Exercise goal = From the listing below, retype exactly the line holding "Calculated properties", the line holding "Calculations on a", and the lines between them; skip everything else.

Dataset records =
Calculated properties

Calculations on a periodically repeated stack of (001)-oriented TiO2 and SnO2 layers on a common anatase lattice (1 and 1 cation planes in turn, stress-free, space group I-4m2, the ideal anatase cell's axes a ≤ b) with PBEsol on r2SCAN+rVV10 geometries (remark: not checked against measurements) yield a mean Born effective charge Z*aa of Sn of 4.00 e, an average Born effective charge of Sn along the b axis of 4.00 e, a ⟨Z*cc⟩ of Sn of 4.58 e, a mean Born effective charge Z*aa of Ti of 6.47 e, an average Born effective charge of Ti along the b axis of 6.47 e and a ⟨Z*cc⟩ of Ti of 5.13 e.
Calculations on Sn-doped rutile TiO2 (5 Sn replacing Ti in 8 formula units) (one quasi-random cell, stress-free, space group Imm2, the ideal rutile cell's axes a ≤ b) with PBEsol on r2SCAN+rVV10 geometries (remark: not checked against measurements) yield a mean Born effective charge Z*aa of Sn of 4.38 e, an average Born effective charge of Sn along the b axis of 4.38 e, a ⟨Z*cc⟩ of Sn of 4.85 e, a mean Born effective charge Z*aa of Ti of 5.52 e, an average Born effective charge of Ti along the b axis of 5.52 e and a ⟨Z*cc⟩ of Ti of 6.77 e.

==

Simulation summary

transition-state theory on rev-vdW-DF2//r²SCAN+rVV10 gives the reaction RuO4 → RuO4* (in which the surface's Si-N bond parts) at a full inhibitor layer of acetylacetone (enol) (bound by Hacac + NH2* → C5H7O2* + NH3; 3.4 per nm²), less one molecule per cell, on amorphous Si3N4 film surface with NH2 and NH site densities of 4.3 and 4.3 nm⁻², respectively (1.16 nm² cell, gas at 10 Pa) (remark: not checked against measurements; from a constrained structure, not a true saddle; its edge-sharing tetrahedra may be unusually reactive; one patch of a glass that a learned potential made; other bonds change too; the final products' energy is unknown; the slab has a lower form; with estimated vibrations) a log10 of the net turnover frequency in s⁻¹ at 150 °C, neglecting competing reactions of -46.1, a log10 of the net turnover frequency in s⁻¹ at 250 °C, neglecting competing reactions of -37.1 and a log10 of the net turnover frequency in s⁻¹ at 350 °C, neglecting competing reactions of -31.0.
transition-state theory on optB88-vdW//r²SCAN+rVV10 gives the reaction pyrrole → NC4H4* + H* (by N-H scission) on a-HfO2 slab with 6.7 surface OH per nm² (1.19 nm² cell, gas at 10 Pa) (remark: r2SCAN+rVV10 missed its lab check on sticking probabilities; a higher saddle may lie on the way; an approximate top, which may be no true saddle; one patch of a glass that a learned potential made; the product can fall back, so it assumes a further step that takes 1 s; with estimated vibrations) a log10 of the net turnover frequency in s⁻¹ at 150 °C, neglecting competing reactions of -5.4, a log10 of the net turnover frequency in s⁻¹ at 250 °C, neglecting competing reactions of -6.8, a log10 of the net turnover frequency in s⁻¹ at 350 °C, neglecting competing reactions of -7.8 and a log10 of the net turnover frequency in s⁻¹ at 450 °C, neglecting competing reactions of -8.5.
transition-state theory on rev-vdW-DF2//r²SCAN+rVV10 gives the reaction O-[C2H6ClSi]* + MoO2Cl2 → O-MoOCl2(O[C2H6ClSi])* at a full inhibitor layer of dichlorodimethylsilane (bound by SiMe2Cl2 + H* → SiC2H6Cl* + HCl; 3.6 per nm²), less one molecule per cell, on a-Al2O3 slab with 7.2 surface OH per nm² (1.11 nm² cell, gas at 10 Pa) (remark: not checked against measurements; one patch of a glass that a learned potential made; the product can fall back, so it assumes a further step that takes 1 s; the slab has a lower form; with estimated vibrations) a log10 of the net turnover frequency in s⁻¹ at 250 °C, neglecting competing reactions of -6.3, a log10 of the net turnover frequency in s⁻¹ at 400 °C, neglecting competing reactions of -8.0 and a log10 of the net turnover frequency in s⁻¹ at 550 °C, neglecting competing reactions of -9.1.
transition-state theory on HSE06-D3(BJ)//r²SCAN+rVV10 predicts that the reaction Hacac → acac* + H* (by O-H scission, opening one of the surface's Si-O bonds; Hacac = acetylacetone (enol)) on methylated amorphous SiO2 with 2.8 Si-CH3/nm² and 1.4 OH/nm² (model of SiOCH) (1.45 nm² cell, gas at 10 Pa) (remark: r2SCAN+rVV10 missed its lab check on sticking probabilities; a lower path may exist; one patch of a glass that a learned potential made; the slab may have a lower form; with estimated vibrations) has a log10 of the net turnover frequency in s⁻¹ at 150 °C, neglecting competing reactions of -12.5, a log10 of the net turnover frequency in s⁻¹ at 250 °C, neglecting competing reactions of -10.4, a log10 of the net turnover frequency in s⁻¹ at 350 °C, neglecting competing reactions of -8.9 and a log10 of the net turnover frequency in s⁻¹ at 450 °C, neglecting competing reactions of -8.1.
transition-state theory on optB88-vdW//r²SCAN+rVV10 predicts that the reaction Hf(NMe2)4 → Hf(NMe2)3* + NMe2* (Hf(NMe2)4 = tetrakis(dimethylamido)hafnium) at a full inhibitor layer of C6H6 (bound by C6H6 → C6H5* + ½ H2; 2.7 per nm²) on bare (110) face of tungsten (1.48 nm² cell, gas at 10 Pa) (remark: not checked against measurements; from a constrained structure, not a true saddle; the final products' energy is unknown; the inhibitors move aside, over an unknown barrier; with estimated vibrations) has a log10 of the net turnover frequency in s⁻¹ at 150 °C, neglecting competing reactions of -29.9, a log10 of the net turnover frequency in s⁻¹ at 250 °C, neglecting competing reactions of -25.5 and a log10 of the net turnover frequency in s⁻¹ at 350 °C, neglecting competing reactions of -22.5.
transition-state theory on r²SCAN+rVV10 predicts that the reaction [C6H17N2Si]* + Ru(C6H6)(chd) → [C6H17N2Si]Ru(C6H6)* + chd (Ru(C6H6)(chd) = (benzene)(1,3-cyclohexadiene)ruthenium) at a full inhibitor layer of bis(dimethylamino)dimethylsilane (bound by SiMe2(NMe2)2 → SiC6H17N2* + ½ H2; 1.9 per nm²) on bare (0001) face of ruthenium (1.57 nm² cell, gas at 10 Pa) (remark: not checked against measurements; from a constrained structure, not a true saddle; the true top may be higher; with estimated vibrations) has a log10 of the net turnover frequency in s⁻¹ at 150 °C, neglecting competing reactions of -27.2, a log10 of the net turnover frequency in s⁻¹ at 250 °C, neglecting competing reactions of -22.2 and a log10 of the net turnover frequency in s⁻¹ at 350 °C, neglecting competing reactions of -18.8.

Response for this exercise =
Calculated properties

Calculations on a periodically repeated stack of (001)-oriented TiO2 and SnO2 layers on a common anatase lattice (1 and 1 cation planes in turn, stress-free, space group I-4m2, the ideal anatase cell's axes a ≤ b) with PBEsol on r2SCAN+rVV10 geometries (remark: not checked against measurements) yield a mean Born effective charge Z*aa of Sn of 4.00 e, an average Born effective charge of Sn along the b axis of 4.00 e, a ⟨Z*cc⟩ of Sn of 4.58 e, a mean Born effective charge Z*aa of Ti of 6.47 e, an average Born effective charge of Ti along the b axis of 6.47 e and a ⟨Z*cc⟩ of Ti of 5.13 e.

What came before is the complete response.